About this exercise: Scan the records below for the line with "3. Rb5AuI4 (space" and the line with "Ti11Mg4 in P-1, (-111)". Repeat those two lines and every line between them exactly, and nothing else.

Stored data
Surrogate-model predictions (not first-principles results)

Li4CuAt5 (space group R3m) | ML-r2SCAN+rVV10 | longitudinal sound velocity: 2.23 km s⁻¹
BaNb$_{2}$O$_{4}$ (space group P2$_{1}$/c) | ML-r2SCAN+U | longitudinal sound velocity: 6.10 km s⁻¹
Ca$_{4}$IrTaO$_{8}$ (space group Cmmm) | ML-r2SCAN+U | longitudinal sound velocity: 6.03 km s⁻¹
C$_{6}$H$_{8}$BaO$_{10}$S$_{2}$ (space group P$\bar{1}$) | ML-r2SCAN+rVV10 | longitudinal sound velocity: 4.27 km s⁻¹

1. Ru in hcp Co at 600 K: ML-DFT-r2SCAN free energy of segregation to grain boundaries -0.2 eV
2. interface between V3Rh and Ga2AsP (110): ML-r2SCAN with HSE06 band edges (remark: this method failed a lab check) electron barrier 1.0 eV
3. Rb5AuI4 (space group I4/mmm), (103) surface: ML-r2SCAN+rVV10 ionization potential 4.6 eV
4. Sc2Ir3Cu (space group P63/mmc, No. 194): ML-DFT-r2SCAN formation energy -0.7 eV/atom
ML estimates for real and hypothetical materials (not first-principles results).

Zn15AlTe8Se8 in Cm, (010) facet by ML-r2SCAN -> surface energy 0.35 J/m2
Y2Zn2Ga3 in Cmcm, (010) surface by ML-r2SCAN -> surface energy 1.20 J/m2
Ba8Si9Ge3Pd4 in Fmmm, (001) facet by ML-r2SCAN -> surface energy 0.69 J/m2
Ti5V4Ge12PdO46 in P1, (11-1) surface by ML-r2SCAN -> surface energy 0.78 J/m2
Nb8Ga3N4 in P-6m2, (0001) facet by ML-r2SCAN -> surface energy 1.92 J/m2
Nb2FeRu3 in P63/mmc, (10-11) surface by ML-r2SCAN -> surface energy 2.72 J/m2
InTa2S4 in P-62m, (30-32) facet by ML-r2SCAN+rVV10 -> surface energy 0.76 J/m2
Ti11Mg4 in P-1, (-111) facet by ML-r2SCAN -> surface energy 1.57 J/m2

==

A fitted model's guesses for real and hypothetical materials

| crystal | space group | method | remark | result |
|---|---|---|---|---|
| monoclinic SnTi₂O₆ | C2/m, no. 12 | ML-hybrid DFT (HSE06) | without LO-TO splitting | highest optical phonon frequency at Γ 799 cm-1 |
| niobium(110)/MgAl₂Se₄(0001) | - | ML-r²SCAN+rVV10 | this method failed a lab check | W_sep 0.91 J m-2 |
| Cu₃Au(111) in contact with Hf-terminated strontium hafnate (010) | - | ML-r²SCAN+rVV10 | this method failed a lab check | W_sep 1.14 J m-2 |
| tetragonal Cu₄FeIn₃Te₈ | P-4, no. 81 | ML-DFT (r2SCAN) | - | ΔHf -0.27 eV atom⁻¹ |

Answer box:
3. Rb5AuI4 (space group I4/mmm), (103) surface: ML-r2SCAN+rVV10 ionization potential 4.6 eV
4. Sc2Ir3Cu (space group P63/mmc, No. 194): ML-DFT-r2SCAN formation energy -0.7 eV/atom
ML estimates for real and hypothetical materials (not first-principles results).

Zn15AlTe8Se8 in Cm, (010) facet by ML-r2SCAN -> surface energy 0.35 J/m2
Y2Zn2Ga3 in Cmcm, (010) surface by ML-r2SCAN -> surface energy 1.20 J/m2
Ba8Si9Ge3Pd4 in Fmmm, (001) facet by ML-r2SCAN -> surface energy 0.69 J/m2
Ti5V4Ge12PdO46 in P1, (11-1) surface by ML-r2SCAN -> surface energy 0.78 J/m2
Nb8Ga3N4 in P-6m2, (0001) facet by ML-r2SCAN -> surface energy 1.92 J/m2
Nb2FeRu3 in P63/mmc, (10-11) surface by ML-r2SCAN -> surface energy 2.72 J/m2
InTa2S4 in P-62m, (30-32) facet by ML-r2SCAN+rVV10 -> surface energy 0.76 J/m2
Ti11Mg4 in P-1, (-111) facet by ML-r2SCAN -> surface energy 1.57 J/m2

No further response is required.